## Task statement
In the entries that follow, the first line to write out is the one containing "O -4.038 10.098 3.837", and the last is the one containing "Be 5.384 6.216 4.374". Reproduce that stretch exactly, with nothing before or after it.

## Data shown
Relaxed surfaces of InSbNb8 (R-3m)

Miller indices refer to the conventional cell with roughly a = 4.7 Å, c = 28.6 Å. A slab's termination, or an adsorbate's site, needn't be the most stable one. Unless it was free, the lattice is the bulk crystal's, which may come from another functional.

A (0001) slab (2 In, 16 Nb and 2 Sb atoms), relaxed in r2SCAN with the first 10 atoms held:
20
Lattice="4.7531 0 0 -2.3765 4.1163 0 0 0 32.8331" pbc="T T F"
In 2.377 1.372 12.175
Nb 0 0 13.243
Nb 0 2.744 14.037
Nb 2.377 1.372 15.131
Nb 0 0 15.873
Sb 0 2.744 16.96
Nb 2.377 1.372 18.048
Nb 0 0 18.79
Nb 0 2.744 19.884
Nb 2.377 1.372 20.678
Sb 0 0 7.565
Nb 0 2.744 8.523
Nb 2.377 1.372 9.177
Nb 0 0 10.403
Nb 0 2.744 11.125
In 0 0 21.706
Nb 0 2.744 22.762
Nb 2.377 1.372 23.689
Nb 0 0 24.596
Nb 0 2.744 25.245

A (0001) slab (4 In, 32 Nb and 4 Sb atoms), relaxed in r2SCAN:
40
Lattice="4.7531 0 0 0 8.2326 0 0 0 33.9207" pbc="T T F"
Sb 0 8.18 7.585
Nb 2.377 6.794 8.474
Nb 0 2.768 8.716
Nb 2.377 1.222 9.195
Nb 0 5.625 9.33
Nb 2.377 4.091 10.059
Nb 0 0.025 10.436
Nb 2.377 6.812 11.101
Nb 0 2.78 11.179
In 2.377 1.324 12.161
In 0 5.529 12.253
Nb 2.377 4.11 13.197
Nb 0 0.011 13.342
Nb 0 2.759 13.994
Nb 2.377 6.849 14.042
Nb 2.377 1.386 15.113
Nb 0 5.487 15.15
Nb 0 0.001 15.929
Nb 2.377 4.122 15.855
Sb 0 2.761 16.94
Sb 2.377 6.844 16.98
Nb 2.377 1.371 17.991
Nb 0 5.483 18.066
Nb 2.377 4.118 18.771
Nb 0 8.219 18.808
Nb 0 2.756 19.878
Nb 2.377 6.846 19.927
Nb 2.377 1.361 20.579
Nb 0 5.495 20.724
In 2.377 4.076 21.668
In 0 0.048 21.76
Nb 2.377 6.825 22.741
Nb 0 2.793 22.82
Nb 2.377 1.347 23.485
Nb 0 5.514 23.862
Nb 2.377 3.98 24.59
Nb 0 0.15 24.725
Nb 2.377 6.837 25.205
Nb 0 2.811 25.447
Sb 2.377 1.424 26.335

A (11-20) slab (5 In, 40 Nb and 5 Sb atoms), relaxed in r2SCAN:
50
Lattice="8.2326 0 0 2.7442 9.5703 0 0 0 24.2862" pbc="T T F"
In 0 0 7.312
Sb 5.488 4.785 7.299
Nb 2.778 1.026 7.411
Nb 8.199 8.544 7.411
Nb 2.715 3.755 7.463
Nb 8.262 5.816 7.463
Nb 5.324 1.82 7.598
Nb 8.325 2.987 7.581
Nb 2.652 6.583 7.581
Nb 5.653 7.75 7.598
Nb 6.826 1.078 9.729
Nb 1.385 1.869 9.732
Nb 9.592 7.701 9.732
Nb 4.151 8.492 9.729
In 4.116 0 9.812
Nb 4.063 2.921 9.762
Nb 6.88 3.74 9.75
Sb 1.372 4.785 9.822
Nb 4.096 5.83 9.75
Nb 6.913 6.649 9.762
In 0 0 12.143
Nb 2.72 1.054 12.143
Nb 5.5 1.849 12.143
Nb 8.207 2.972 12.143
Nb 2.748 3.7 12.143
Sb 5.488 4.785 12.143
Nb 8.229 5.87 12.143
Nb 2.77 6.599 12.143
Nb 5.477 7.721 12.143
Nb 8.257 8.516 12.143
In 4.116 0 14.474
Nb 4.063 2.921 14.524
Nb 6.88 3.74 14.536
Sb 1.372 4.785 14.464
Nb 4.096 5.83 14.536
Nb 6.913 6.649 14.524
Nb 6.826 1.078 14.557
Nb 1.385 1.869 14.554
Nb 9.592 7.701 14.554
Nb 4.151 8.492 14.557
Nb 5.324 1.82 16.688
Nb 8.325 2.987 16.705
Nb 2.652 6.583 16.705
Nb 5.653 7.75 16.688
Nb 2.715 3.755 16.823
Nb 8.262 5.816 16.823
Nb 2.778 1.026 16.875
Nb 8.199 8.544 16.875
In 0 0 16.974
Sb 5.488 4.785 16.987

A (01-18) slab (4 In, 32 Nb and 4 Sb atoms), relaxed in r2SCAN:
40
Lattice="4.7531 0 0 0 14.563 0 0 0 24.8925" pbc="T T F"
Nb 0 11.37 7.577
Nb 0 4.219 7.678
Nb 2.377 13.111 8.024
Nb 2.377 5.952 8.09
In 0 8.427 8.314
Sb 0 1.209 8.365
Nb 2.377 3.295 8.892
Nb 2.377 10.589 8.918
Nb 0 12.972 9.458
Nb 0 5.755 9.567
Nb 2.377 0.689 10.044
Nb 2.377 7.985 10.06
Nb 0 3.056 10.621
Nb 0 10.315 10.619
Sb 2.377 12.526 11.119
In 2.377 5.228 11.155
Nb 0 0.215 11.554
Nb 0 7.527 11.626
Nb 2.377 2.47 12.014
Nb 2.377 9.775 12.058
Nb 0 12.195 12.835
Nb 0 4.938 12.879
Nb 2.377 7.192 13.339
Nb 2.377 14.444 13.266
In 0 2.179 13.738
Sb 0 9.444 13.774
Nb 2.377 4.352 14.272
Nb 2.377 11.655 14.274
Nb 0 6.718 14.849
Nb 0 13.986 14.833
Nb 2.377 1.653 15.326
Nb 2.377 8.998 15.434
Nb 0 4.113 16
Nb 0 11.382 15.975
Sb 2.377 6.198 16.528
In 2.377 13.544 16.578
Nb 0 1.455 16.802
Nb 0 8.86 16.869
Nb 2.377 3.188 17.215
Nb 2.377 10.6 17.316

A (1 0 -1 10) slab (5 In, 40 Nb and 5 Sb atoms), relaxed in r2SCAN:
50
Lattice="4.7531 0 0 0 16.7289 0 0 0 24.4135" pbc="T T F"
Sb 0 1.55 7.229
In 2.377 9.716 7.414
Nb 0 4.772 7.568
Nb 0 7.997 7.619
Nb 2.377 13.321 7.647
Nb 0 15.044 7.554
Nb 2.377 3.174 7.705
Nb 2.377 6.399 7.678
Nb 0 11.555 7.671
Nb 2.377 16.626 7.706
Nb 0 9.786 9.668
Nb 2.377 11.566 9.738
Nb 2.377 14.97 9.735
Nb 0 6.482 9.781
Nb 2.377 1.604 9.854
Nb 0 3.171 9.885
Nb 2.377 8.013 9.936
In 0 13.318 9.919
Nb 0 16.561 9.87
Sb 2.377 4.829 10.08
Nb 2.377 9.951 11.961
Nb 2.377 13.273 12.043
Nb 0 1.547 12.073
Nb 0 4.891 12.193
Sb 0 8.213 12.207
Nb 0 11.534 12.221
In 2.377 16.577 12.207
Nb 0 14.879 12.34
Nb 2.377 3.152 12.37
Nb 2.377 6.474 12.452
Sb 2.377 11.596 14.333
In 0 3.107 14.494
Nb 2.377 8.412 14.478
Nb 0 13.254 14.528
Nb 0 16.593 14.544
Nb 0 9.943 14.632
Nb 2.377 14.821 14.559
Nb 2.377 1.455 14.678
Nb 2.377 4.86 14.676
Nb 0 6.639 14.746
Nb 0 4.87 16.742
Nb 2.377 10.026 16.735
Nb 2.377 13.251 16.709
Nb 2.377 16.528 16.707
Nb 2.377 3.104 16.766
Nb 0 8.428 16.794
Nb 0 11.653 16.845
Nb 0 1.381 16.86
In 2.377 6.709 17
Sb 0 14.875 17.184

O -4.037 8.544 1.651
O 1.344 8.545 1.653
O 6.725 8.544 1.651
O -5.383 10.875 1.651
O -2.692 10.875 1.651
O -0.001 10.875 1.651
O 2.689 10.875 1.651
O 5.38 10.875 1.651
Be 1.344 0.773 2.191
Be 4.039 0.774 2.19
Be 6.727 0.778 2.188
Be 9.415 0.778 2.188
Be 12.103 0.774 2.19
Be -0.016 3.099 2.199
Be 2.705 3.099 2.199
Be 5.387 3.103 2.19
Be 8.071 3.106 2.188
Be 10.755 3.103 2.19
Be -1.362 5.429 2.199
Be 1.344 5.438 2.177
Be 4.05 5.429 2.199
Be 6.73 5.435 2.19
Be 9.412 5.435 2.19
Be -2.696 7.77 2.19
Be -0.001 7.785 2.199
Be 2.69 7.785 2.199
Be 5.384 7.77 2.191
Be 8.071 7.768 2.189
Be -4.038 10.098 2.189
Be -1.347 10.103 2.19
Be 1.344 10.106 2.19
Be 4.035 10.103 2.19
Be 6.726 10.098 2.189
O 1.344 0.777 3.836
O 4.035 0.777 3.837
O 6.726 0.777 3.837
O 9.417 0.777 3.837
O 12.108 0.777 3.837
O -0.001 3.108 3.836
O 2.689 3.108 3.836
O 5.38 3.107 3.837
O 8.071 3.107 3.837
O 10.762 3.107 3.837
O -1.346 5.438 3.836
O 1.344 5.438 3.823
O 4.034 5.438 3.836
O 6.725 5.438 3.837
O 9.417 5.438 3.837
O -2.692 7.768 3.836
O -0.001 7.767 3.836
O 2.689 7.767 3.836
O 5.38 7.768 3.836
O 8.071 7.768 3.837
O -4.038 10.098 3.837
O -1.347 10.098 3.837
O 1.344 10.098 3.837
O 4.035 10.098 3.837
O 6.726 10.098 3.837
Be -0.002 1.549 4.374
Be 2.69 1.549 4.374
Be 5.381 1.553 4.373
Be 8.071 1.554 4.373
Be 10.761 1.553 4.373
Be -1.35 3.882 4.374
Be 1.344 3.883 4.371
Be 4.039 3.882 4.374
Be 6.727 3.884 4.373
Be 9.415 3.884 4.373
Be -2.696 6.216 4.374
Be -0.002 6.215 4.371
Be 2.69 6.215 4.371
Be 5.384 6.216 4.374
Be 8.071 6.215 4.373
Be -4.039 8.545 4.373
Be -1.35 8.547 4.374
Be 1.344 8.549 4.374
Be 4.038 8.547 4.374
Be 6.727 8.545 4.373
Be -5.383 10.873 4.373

## Reply to the task
O -4.038 10.098 3.837
O -1.347 10.098 3.837
O 1.344 10.098 3.837
O 4.035 10.098 3.837
O 6.726 10.098 3.837
Be -0.002 1.549 4.374
Be 2.69 1.549 4.374
Be 5.381 1.553 4.373
Be 8.071 1.554 4.373
Be 10.761 1.553 4.373
Be -1.35 3.882 4.374
Be 1.344 3.883 4.371
Be 4.039 3.882 4.374
Be 6.727 3.884 4.373
Be 9.415 3.884 4.373
Be -2.696 6.216 4.374
Be -0.002 6.215 4.371
Be 2.69 6.215 4.371
Be 5.384 6.216 4.374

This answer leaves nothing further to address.